> [ASSIGNMENT]: Each line containing the string "ordered" should be copied out of the entries.

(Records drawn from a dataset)
-*-

{"compound": "Al3In3P4As2", "space_group": "P3m1", "method": "PET-OMAD-S (machine-learned potential)", "elastic stiffness c44 [GPa]": 28.27, "VRH Poisson's ratio": 0.295, "empirically estimated Vickers hardness [GPa]": 4.891, "longitudinal acoustic velocity (polycrystalline average) [km/s]": 5.225, "transverse acoustic velocity vT in polycrystalline form [km/s]": 2.816, "Debye temperature derived from elastic moduli [K]": 325.9}
{"compound": "Ta3Ru", "space_group": "P4/mmm", "method": "PET-OMAD-S (machine-learned potential)", "elastic stiffness c44 [GPa]": 83.48, "VRH Poisson's ratio": 0.341, "longitudinal acoustic velocity (polycrystalline average) [km/s]": 4.436, "transverse acoustic velocity vT in polycrystalline form [km/s]": 2.182, "Debye temperature derived from elastic moduli [K]": 286.4}
{"compound": "PbGeSeTe", "space_group": "R3m", "method": "PET-MAD-S 1.6 (machine-learned potential)", "elastic stiffness c44 [GPa]": 22.03, "VRH Poisson's ratio": 0.248, "longitudinal acoustic velocity (polycrystalline average) [km/s]": 2.704, "transverse acoustic velocity vT in polycrystalline form [km/s]": 1.566, "Debye temperature derived from elastic moduli [K]": 167.4}
{"compound": "SrCaPBr", "space_group": "R3m", "method": "PET-MAD-S 1.6+D3(BJ) (machine-learned potential)", "elastic stiffness c44 [GPa]": 22.05, "VRH Poisson's ratio": 0.250, "longitudinal acoustic velocity (polycrystalline average) [km/s]": 4.319, "transverse acoustic velocity vT in polycrystalline form [km/s]": 2.493, "Debye temperature derived from elastic moduli [K]": 268.5}
{"compound": "ordered Cs0.5Rb0.5HBr2", "space_group": "I422", "method": "PET-OMat-S (machine-learned potential)", "elastic stiffness c44 [GPa]": 4.23, "VRH Poisson's ratio": 0.286, "longitudinal acoustic velocity (polycrystalline average) [km/s]": 2.214, "transverse acoustic velocity vT in polycrystalline form [km/s]": 1.213, "Debye temperature derived from elastic moduli [K]": 123.2}
{"compound": "ordered Cd0.2Zn0.8S", "space_group": "R3m", "method": "Stillinger-Weber (force field)", "elastic stiffness c44 [GPa]": 25.03, "VRH Poisson's ratio": 0.336, "longitudinal acoustic velocity (polycrystalline average) [km/s]": 5.262, "transverse acoustic velocity vT in polycrystalline form [km/s]": 2.616, "Debye temperature derived from elastic moduli [K]": 318.1}
{"compound": "Sr2ScAg3", "space_group": "P4/mmm", "method": "PET-OMat-S (machine-learned potential)", "elastic stiffness c44 [GPa]": 17.45, "VRH Poisson's ratio": 0.315, "longitudinal acoustic velocity (polycrystalline average) [km/s]": 3.312, "transverse acoustic velocity vT in polycrystalline form [km/s]": 1.721, "Debye temperature derived from elastic moduli [K]": 191.9}
{"compound": "ScTaO4", "space_group": "I41md", "method": "PET-OMAD-S (machine-learned potential)", "elastic stiffness c44 [GPa]": 90.46, "VRH Poisson's ratio": 0.315, "longitudinal acoustic velocity (polycrystalline average) [km/s]": 6.777, "transverse acoustic velocity vT in polycrystalline form [km/s]": 3.520, "Debye temperature derived from elastic moduli [K]": 515.4}
{"compound": "Ti4MoAl3", "space_group": "I4/mmm", "method": "PET-OMat-S (machine-learned potential)", "elastic stiffness c44 [GPa]": 93.13, "VRH Poisson's ratio": 0.360, "longitudinal acoustic velocity (polycrystalline average) [km/s]": 6.114, "transverse acoustic velocity vT in polycrystalline form [km/s]": 2.861, "Debye temperature derived from elastic moduli [K]": 379.9}
{"compound": "Mn2Nb5", "space_group": "R-3m", "method": "SevenNet-l3i5 (machine-learned potential)", "elastic stiffness c44 [GPa]": 18.55, "VRH Poisson's ratio": 0.429, "longitudinal acoustic velocity (polycrystalline average) [km/s]": 5.106, "transverse acoustic velocity vT in polycrystalline form [km/s]": 1.797, "Debye temperature derived from elastic moduli [K]": 240.6}
{"compound": "YScP2", "space_group": "R-3m", "method": "PET-OMAD-S (machine-learned potential)", "elastic stiffness c44 [GPa]": 79.69, "VRH Poisson's ratio": 0.229, "longitudinal acoustic velocity (polycrystalline average) [km/s]": 6.507, "transverse acoustic velocity vT in polycrystalline form [km/s]": 3.856, "Debye temperature derived from elastic moduli [K]": 468.4}
{"compound": "SrZnSi3", "space_group": "I4mm", "method": "PET-OMAD-S (machine-learned potential)", "elastic stiffness c44 [GPa]": 43.15, "VRH Poisson's ratio": 0.319, "longitudinal acoustic velocity (polycrystalline average) [km/s]": 5.059, "transverse acoustic velocity vT in polycrystalline form [km/s]": 2.611, "Debye temperature derived from elastic moduli [K]": 327.4}
{"compound": "Ti4WRu3", "space_group": "I4/mmm", "method": "SevenNet-l3i5 (machine-learned potential)", "elastic stiffness c44 [GPa]": 59.97, "VRH Poisson's ratio": 0.365, "longitudinal acoustic velocity (polycrystalline average) [km/s]": 5.704, "transverse acoustic velocity vT in polycrystalline form [km/s]": 2.633, "Debye temperature derived from elastic moduli [K]": 358.6}
{"compound": "CsOsF6", "space_group": "R-3m", "method": "MACE-MPA-0+D3(BJ) (machine-learned potential)", "elastic stiffness c44 [GPa]": 3.83, "VRH Poisson's ratio": 0.260, "longitudinal acoustic velocity (polycrystalline average) [km/s]": 2.223, "transverse acoustic velocity vT in polycrystalline form [km/s]": 1.266, "Debye temperature derived from elastic moduli [K]": 154.9}
{"compound": "RbAu3Si", "space_group": "R3m", "method": "PET-OMat-S (machine-learned potential)", "elastic stiffness c44 [GPa]": 6.08, "VRH Poisson's ratio": 0.400, "longitudinal acoustic velocity (polycrystalline average) [km/s]": 2.785, "transverse acoustic velocity vT in polycrystalline form [km/s]": 1.137, "Debye temperature derived from elastic moduli [K]": 132.7}
{"compound": "PbSi4C5", "space_group": "I-4", "method": "PET-OMAD-S (machine-learned potential)", "elastic stiffness c44 [GPa]": 184.2, "VRH Poisson's ratio": 0.202, "longitudinal acoustic velocity (polycrystalline average) [km/s]": 8.274, "transverse acoustic velocity vT in polycrystalline form [km/s]": 5.056, "Debye temperature derived from elastic moduli [K]": 735.4}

-*-

> [SOLUTION TO THIS TASK]:
{"compound": "ordered Cs0.5Rb0.5HBr2", "space_group": "I422", "method": "PET-OMat-S (machine-learned potential)", "elastic stiffness c44 [GPa]": 4.23, "VRH Poisson's ratio": 0.286, "longitudinal acoustic velocity (polycrystalline average) [km/s]": 2.214, "transverse acoustic velocity vT in polycrystalline form [km/s]": 1.213, "Debye temperature derived from elastic moduli [K]": 123.2}
{"compound": "ordered Cd0.2Zn0.8S", "space_group": "R3m", "method": "Stillinger-Weber (force field)", "elastic stiffness c44 [GPa]": 25.03, "VRH Poisson's ratio": 0.336, "longitudinal acoustic velocity (polycrystalline average) [km/s]": 5.262, "transverse acoustic velocity vT in polycrystalline form [km/s]": 2.616, "Debye temperature derived from elastic moduli [K]": 318.1}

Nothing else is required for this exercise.